**Work instruction**.
The output should be the records themselves, given again exactly.

(Collected data entries)
___
ML estimates for possibly hypothetical materials (not first-principles results):

Compound & Symmetry & System & Functional & Remark & Result \\
\hline
Ag2 Al2 Se3 Te1 & C2, #5 & I-on-Te substitution, growth conditions most conducive to defect formation & ML-r2SCAN+rVV10 with HSE06 band edges & further charges may be stable & formation energy with the Fermi level at midgap 0.9 eV \\
Ag1 Cd1 Cu1 Se4 Si1 & I-4, #82 & Mg-on-Cu substitution, growth conditions most conducive to defect formation & ML-r2SCAN with HSE06 band edges & further charges may be stable & formation energy with the Fermi level at midgap 0.4 eV \\
O2 Sn1 & P21/c, #14 & Sr-on-Sn substitution, growth conditions most conducive to defect formation & ML-r2SCAN with HSE06 band edges & further charges may be stable & formation energy with the Fermi level at midgap 4.9 eV \\
LuVO4 & I41/amd & Si on V's site, in the growth that favours it most & ML-r2SCAN with HSE06 band edges & further charges may be stable & formation energy with the Fermi level at midgap 0.5 eV \\
Ba5 O14 Sc6 & Cmc21, #36 & Na at an interstitial site, growth conditions most conducive to defect formation & ML-r2SCAN+rVV10 with HSE06 band edges & further charges may be stable & formation energy with the Fermi level at midgap -0.5 eV \\
O2 Sb1 & Pnna, #52 & Zn-on-O substitution, growth conditions most conducive to defect formation & ML-r2SCAN with HSE06 band edges & further charges may be stable & formation energy with the Fermi level at midgap 3.1 eV \\
ZnSnTeO & C2 & interstitial Zn & an ML model of the study of a defect (r2SCAN, against HSE06's band edges, with one trapped carrier's self-interaction removed) & further charges may be stable & formation energy of the defect with the Fermi level at mid-gap, under growth conditions that favour it 1.7 eV \\
As2 Be1 Si1 & Pmc21, #26 & H at an interstitial site & an ML model of the study of a defect (r2SCAN, against HSE06's band edges) & further charges may be stable & formation energy of the defect with the Fermi level at mid-gap, under growth conditions that favour it 2.0 eV \\
Dy1 K1 S2 & R-3m, #166 & Se-on-S substitution, growth conditions most conducive to defect formation & ML-r2SCAN+rVV10 with HSE06 band edges & further charges may be stable & formation energy with the Fermi level at midgap 0.2 eV \\
Ni2SiO4 olivine & - & H at an interstitial site & an ML model of the study of a defect (r2SCAN, against HSE06's band edges) & further charges may be stable & formation energy of the defect with the Fermi level at mid-gap, under growth conditions that favour it 1.7 eV \\
La6 O6 Se3 Te2 Zn2 & Imm2, #44 & Cl-on-Se substitution & an ML model of the study of a defect (r2SCAN, against HSE06's band edges, with one trapped carrier's self-interaction removed) & further charges may be stable & formation energy of the defect with the Fermi level at mid-gap, under growth conditions that favour it 0.0 eV \\
MgHgSi2As4 & I-4 & As vacancy, in the growth that favours it most & ML-r2SCAN+rVV10 with HSE06 band edges & further charges may be stable & formation energy with the Fermi level at midgap 2.3 eV \\
LaAlV2O8 & P-3m1 & interstitial H & an ML model of the study of a defect (r2SCAN, against HSE06's band edges, with one trapped carrier's self-interaction removed) & further charges may be stable & formation energy of the defect with the Fermi level at mid-gap, under growth conditions that favour it 0.3 eV \\
Ba2 Hf1 Li1 O8 Re1 & P213, #198 & H at an interstitial site & an ML model of the study of a defect (r2SCAN, against HSE06's band edges) & further charges may be stable & formation energy of the defect with the Fermi level at mid-gap, under growth conditions that favour it -0.3 eV \\
Bi1 In3 S4 & Cc, #9 & Er-on-In substitution, growth conditions most conducive to defect formation & ML-r2SCAN+rVV10 with HSE06 band edges & further charges may be stable & formation energy with the Fermi level at midgap 0.6 eV \\
Sm3CuGeS7 & P63 & Mg on Cu's site, in the growth that favours it most & ML-r2SCAN+rVV10 with HSE06 band edges & further charges may be stable & formation energy with the Fermi level at midgap 0.7 eV \\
___
**Answer area**.
ML estimates for possibly hypothetical materials (not first-principles results):

Compound & Symmetry & System & Functional & Remark & Result \\
\hline
Ag2 Al2 Se3 Te1 & C2, #5 & I-on-Te substitution, growth conditions most conducive to defect formation & ML-r2SCAN+rVV10 with HSE06 band edges & further charges may be stable & formation energy with the Fermi level at midgap 0.9 eV \\
Ag1 Cd1 Cu1 Se4 Si1 & I-4, #82 & Mg-on-Cu substitution, growth conditions most conducive to defect formation & ML-r2SCAN with HSE06 band edges & further charges may be stable & formation energy with the Fermi level at midgap 0.4 eV \\
O2 Sn1 & P21/c, #14 & Sr-on-Sn substitution, growth conditions most conducive to defect formation & ML-r2SCAN with HSE06 band edges & further charges may be stable & formation energy with the Fermi level at midgap 4.9 eV \\
LuVO4 & I41/amd & Si on V's site, in the growth that favours it most & ML-r2SCAN with HSE06 band edges & further charges may be stable & formation energy with the Fermi level at midgap 0.5 eV \\
Ba5 O14 Sc6 & Cmc21, #36 & Na at an interstitial site, growth conditions most conducive to defect formation & ML-r2SCAN+rVV10 with HSE06 band edges & further charges may be stable & formation energy with the Fermi level at midgap -0.5 eV \\
O2 Sb1 & Pnna, #52 & Zn-on-O substitution, growth conditions most conducive to defect formation & ML-r2SCAN with HSE06 band edges & further charges may be stable & formation energy with the Fermi level at midgap 3.1 eV \\
ZnSnTeO & C2 & interstitial Zn & an ML model of the study of a defect (r2SCAN, against HSE06's band edges, with one trapped carrier's self-interaction removed) & further charges may be stable & formation energy of the defect with the Fermi level at mid-gap, under growth conditions that favour it 1.7 eV \\
As2 Be1 Si1 & Pmc21, #26 & H at an interstitial site & an ML model of the study of a defect (r2SCAN, against HSE06's band edges) & further charges may be stable & formation energy of the defect with the Fermi level at mid-gap, under growth conditions that favour it 2.0 eV \\
Dy1 K1 S2 & R-3m, #166 & Se-on-S substitution, growth conditions most conducive to defect formation & ML-r2SCAN+rVV10 with HSE06 band edges & further charges may be stable & formation energy with the Fermi level at midgap 0.2 eV \\
Ni2SiO4 olivine & - & H at an interstitial site & an ML model of the study of a defect (r2SCAN, against HSE06's band edges) & further charges may be stable & formation energy of the defect with the Fermi level at mid-gap, under growth conditions that favour it 1.7 eV \\
La6 O6 Se3 Te2 Zn2 & Imm2, #44 & Cl-on-Se substitution & an ML model of the study of a defect (r2SCAN, against HSE06's band edges, with one trapped carrier's self-interaction removed) & further charges may be stable & formation energy of the defect with the Fermi level at mid-gap, under growth conditions that favour it 0.0 eV \\
MgHgSi2As4 & I-4 & As vacancy, in the growth that favours it most & ML-r2SCAN+rVV10 with HSE06 band edges & further charges may be stable & formation energy with the Fermi level at midgap 2.3 eV \\
LaAlV2O8 & P-3m1 & interstitial H & an ML model of the study of a defect (r2SCAN, against HSE06's band edges, with one trapped carrier's self-interaction removed) & further charges may be stable & formation energy of the defect with the Fermi level at mid-gap, under growth conditions that favour it 0.3 eV \\
Ba2 Hf1 Li1 O8 Re1 & P213, #198 & H at an interstitial site & an ML model of the study of a defect (r2SCAN, against HSE06's band edges) & further charges may be stable & formation energy of the defect with the Fermi level at mid-gap, under growth conditions that favour it -0.3 eV \\
Bi1 In3 S4 & Cc, #9 & Er-on-In substitution, growth conditions most conducive to defect formation & ML-r2SCAN+rVV10 with HSE06 band edges & further charges may be stable & formation energy with the Fermi level at midgap 0.6 eV \\
Sm3CuGeS7 & P63 & Mg on Cu's site, in the growth that favours it most & ML-r2SCAN+rVV10 with HSE06 band edges & further charges may be stable & formation energy with the Fermi level at midgap 0.7 eV \\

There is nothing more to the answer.